- **WORK REQUIRED**: Consider the listing below. Extract exactly the lines from the line containing "With r2SCAN, we obtain for ZnGa$_3$Al$_4$" to the line containing "Calculations on ScInGe", both included.

::::::

Simulation summary

Calculations on AgTa2S4 [P3m1] with r2SCAN+rVV10 yield an imaginary part of the interband dielectric function at 0.5 eV of 0.12, an imaginary part of the interband dielectric function at 0.75 eV of 0.00, an imaginary part of the interband dielectric function at 1 eV of 0.01, an imaginary part of the interband dielectric function at 1.25 eV of 1.7, an imaginary part of the interband dielectric function at 1.5 eV of 4.0 and an imaginary part of the interband dielectric function at 2 eV of 3.7.

Calculations on Mg$_2$MoGa$_3$ [Cmcm] with r2SCAN yield an imaginary part of the interband dielectric function at 3 eV of 16 and an imaginary part of the interband dielectric function at 5 eV of 13.

Calculations on SrAuSn$_4$ [Cmcm] with r2SCAN yield an imaginary part of the interband dielectric function at 3 eV of 13 and an imaginary part of the interband dielectric function at 5 eV of 4.1.

Calculations on Ti2Pt9Zn [P4/mmm] with r2SCAN yield an imaginary part of the interband dielectric function at 0.5 eV of 23, an imaginary part of the interband dielectric function at 0.75 eV of 30, an imaginary part of the interband dielectric function at 1 eV of 42, an imaginary part of the interband dielectric function at 1.25 eV of 46, an imaginary part of the interband dielectric function at 1.5 eV of 39 and an imaginary part of the interband dielectric function at 2 eV of 46.

With r2SCAN, we obtain for La$_2$LuS$_3$ [P$\bar{3}$m1] an imaginary part of the interband dielectric function at 0.5 eV of 38, an imaginary part of the interband dielectric function at 0.75 eV of 13, an imaginary part of the interband dielectric function at 1 eV of 5.5, an imaginary part of the interband dielectric function at 1.25 eV of 2.9, an imaginary part of the interband dielectric function at 1.5 eV of 2.1 and an imaginary part of the interband dielectric function at 2 eV of 2.3.

With r2SCAN, we obtain for Sr$_2$Ru$_2$Si$_2$C [C2/m] an imaginary part of the interband dielectric function at 0.5 eV of 21, an imaginary part of the interband dielectric function at 0.75 eV of 16, an imaginary part of the interband dielectric function at 1 eV of 16, an imaginary part of the interband dielectric function at 1.25 eV of 14, an imaginary part of the interband dielectric function at 1.5 eV of 11 and an imaginary part of the interband dielectric function at 2 eV of 14.

With r2SCAN, we obtain for SrPd$_9$Pt$_3$ [C2/m] an imaginary part of the interband dielectric function at 3 eV of 11 and an imaginary part of the interband dielectric function at 5 eV of 5.3.

With r2SCAN, we obtain for TiNi4Al3 [P4/mmm] an imaginary part of the interband dielectric function at 0.5 eV of 32, an imaginary part of the interband dielectric function at 0.75 eV of 23, an imaginary part of the interband dielectric function at 1 eV of 22, an imaginary part of the interband dielectric function at 1.25 eV of 18, an imaginary part of the interband dielectric function at 1.5 eV of 11 and an imaginary part of the interband dielectric function at 2 eV of 17.

Calculations on Ca2RhGa6 [C2/m] with r2SCAN yield an imaginary part of the interband dielectric function at 0.5 eV of 47, an imaginary part of the interband dielectric function at 0.75 eV of 42, an imaginary part of the interband dielectric function at 1 eV of 51, an imaginary part of the interband dielectric function at 1.25 eV of 42, an imaginary part of the interband dielectric function at 1.5 eV of 31 and an imaginary part of the interband dielectric function at 2 eV of 27.

With r2SCAN, we obtain for VFe$_5$ [P4/mmm] an imaginary part of the interband dielectric function at 0.5 eV of 82, an imaginary part of the interband dielectric function at 0.75 eV of 48, an imaginary part of the interband dielectric function at 1 eV of 40, an imaginary part of the interband dielectric function at 1.25 eV of 32, an imaginary part of the interband dielectric function at 1.5 eV of 27 and an imaginary part of the interband dielectric function at 2 eV of 23.

With r2SCAN, we obtain for VCrFeSi [F$\bar{4}$3m] an imaginary part of the interband dielectric function at 0.5 eV of 18, an imaginary part of the interband dielectric function at 0.75 eV of 26, an imaginary part of the interband dielectric function at 1 eV of 16, an imaginary part of the interband dielectric function at 1.25 eV of 21, an imaginary part of the interband dielectric function at 1.5 eV of 21 and an imaginary part of the interband dielectric function at 2 eV of 29.

Calculations on TiMnRhIr [F-43m] with r2SCAN yield an imaginary part of the interband dielectric function at 3 eV of 26 and an imaginary part of the interband dielectric function at 5 eV of 12.

With r2SCAN, we obtain for La$_2$Pt$_3$Zn$_4$In [P$\bar{4}$m2] an imaginary part of the interband dielectric function at 3 eV of 11 and an imaginary part of the interband dielectric function at 5 eV of 6.2.

Calculations on Pt$_2$PdSb [P4/mmm] with r2SCAN yield an imaginary part of the interband dielectric function at 3 eV of 17 and an imaginary part of the interband dielectric function at 5 eV of 8.2.

Calculations on Hf$_2$PS [R3m] with r2SCAN yield an imaginary part of the interband dielectric function at 3 eV of 6.1 and an imaginary part of the interband dielectric function at 5 eV of 8.3.

Calculations on Hf$_2$In$_2$C [R$\bar{3}$m] with r2SCAN yield an imaginary part of the interband dielectric function at 0.5 eV of 23, an imaginary part of the interband dielectric function at 0.75 eV of 28, an imaginary part of the interband dielectric function at 1 eV of 17, an imaginary part of the interband dielectric function at 1.25 eV of 12, an imaginary part of the interband dielectric function at 1.5 eV of 17 and an imaginary part of the interband dielectric function at 2 eV of 19.

Calculations on Al8Ge [I4/mmm] with r2SCAN yield an imaginary part of the interband dielectric function at 0.5 eV of 214, an imaginary part of the interband dielectric function at 0.75 eV of 104, an imaginary part of the interband dielectric function at 1 eV of 68, an imaginary part of the interband dielectric function at 1.25 eV of 38, an imaginary part of the interband dielectric function at 1.5 eV of 37 and an imaginary part of the interband dielectric function at 2 eV of 30.

Calculations on CaYIn$_2$ [P4/mmm] with r2SCAN yield an imaginary part of the interband dielectric function at 3 eV of 8.9 and an imaginary part of the interband dielectric function at 5 eV of 5.2.

With r2SCAN, we obtain for Ca$_2$La$_2$Ru [P4/mmm] an imaginary part of the interband dielectric function at 0.5 eV of 57, an imaginary part of the interband dielectric function at 0.75 eV of 40, an imaginary part of the interband dielectric function at 1 eV of 33, an imaginary part of the interband dielectric function at 1.25 eV of 22, an imaginary part of the interband dielectric function at 1.5 eV of 20 and an imaginary part of the interband dielectric function at 2 eV of 15.

Calculations on Sr$_3$Au$_4$Al$_4$ [I$\bar{4}$3m] with r2SCAN yield an imaginary part of the interband dielectric function at 3 eV of 7.6 and an imaginary part of the interband dielectric function at 5 eV of 5.5.

With r2SCAN, we obtain for FeRhPt2 [Cmmm] an imaginary part of the interband dielectric function at 3 eV of 14 and an imaginary part of the interband dielectric function at 5 eV of 6.0.

With r2SCAN, we obtain for InGa$_2$ [P6$_3$/mmc] an imaginary part of the interband dielectric function at 3 eV of 4.7 and an imaginary part of the interband dielectric function at 5 eV of 1.1.

With r2SCAN, we obtain for Y$_4$ScAl$_2$ [R$\bar{3}$m] an imaginary part of the interband dielectric function at 3 eV of 10 and an imaginary part of the interband dielectric function at 5 eV of 5.2.

With r2SCAN, we obtain for TiCo$_4$Zn [F$\bar{4}$3m] an imaginary part of the interband dielectric function at 3 eV of 17 and an imaginary part of the interband dielectric function at 5 eV of 7.8.

With r2SCAN, we obtain for Hf$_6$PtBi [Pm$\bar{3}$] an imaginary part of the interband dielectric function at 0.5 eV of 98, an imaginary part of the interband dielectric function at 0.75 eV of 51, an imaginary part of the interband dielectric function at 1 eV of 51, an imaginary part of the interband dielectric function at 1.25 eV of 34, an imaginary part of the interband dielectric function at 1.5 eV of 37 and an imaginary part of the interband dielectric function at 2 eV of 28.

With r2SCAN, we obtain for Au$_4$InSn$_2$Bi [I4/mmm] an imaginary part of the interband dielectric function at 0.5 eV of 123, an imaginary part of the interband dielectric function at 0.75 eV of 63, an imaginary part of the interband dielectric function at 1 eV of 40, an imaginary part of the interband dielectric function at 1.25 eV of 25, an imaginary part of the interband dielectric function at 1.5 eV of 22 and an imaginary part of the interband dielectric function at 2 eV of 16.

With r2SCAN+rVV10, we obtain for AuIr2Te4 [Fd-3m] an imaginary part of the interband dielectric function at 3 eV of 14 and an imaginary part of the interband dielectric function at 5 eV of 9.9.

Calculations on La$_2$AuSe [Cmcm] with r2SCAN+rVV10 yield an imaginary part of the interband dielectric function at 3 eV of 4.3 and an imaginary part of the interband dielectric function at 5 eV of 7.8.

With r2SCAN+rVV10, we obtain for RbMo3Te3 [P63/m] an imaginary part of the interband dielectric function at 3 eV of 13 and an imaginary part of the interband dielectric function at 5 eV of 10.

With r2SCAN, we obtain for ZnGa$_3$Al$_4$ [Pmna] an imaginary part of the interband dielectric function at 3 eV of 5.6 and an imaginary part of the interband dielectric function at 5 eV of 1.1.

Calculations on ScInGe [Cmcm] with r2SCAN yield an imaginary part of the interband dielectric function at 3 eV of 18 and an imaginary part of the interband dielectric function at 5 eV of 8.8.

Calculations on Ni$_4$SiB [Pnma] with r2SCAN yield an imaginary part of the interband dielectric function at 3 eV of 12 and an imaginary part of the interband dielectric function at 5 eV of 8.3.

::::::

- **SOLUTION TO THIS PROBLEM**:
With r2SCAN, we obtain for ZnGa$_3$Al$_4$ [Pmna] an imaginary part of the interband dielectric function at 3 eV of 5.6 and an imaginary part of the interband dielectric function at 5 eV of 1.1.

Calculations on ScInGe [Cmcm] with r2SCAN yield an imaginary part of the interband dielectric function at 3 eV of 18 and an imaginary part of the interband dielectric function at 5 eV of 8.8.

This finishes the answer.